• **REQUIRED ACTION**
Say the data back exactly as it is written below.

----- TASK MATERIAL

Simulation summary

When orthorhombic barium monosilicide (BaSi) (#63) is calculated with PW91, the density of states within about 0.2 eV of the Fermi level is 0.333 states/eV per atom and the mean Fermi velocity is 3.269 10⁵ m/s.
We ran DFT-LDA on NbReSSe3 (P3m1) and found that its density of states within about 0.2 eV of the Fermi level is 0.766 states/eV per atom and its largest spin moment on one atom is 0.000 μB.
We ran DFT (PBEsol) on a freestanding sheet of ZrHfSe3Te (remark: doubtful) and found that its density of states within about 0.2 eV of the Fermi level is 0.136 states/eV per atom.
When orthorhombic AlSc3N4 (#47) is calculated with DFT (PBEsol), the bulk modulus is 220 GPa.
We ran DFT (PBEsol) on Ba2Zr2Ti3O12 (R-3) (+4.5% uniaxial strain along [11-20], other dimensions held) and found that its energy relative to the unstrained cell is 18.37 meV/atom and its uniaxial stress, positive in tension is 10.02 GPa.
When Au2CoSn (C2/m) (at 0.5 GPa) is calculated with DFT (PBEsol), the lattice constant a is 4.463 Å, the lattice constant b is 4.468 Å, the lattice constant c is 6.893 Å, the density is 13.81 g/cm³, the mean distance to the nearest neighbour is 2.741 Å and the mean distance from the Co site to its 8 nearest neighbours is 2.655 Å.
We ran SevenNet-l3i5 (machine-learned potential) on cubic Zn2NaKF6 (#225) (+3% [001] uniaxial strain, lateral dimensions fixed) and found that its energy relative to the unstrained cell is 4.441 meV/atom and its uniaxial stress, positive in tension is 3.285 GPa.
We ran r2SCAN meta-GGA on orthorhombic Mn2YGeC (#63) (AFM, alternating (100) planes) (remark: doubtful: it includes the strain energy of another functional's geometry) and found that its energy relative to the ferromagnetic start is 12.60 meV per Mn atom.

----------

• **SOLUTION TO THIS EXERCISE**
Simulation summary

When orthorhombic barium monosilicide (BaSi) (#63) is calculated with PW91, the density of states within about 0.2 eV of the Fermi level is 0.333 states/eV per atom and the mean Fermi velocity is 3.269 10⁵ m/s.
We ran DFT-LDA on NbReSSe3 (P3m1) and found that its density of states within about 0.2 eV of the Fermi level is 0.766 states/eV per atom and its largest spin moment on one atom is 0.000 μB.
We ran DFT (PBEsol) on a freestanding sheet of ZrHfSe3Te (remark: doubtful) and found that its density of states within about 0.2 eV of the Fermi level is 0.136 states/eV per atom.
When orthorhombic AlSc3N4 (#47) is calculated with DFT (PBEsol), the bulk modulus is 220 GPa.
We ran DFT (PBEsol) on Ba2Zr2Ti3O12 (R-3) (+4.5% uniaxial strain along [11-20], other dimensions held) and found that its energy relative to the unstrained cell is 18.37 meV/atom and its uniaxial stress, positive in tension is 10.02 GPa.
When Au2CoSn (C2/m) (at 0.5 GPa) is calculated with DFT (PBEsol), the lattice constant a is 4.463 Å, the lattice constant b is 4.468 Å, the lattice constant c is 6.893 Å, the density is 13.81 g/cm³, the mean distance to the nearest neighbour is 2.741 Å and the mean distance from the Co site to its 8 nearest neighbours is 2.655 Å.
We ran SevenNet-l3i5 (machine-learned potential) on cubic Zn2NaKF6 (#225) (+3% [001] uniaxial strain, lateral dimensions fixed) and found that its energy relative to the unstrained cell is 4.441 meV/atom and its uniaxial stress, positive in tension is 3.285 GPa.
We ran r2SCAN meta-GGA on orthorhombic Mn2YGeC (#63) (AFM, alternating (100) planes) (remark: doubtful: it includes the strain energy of another functional's geometry) and found that its energy relative to the ferromagnetic start is 12.60 meV per Mn atom.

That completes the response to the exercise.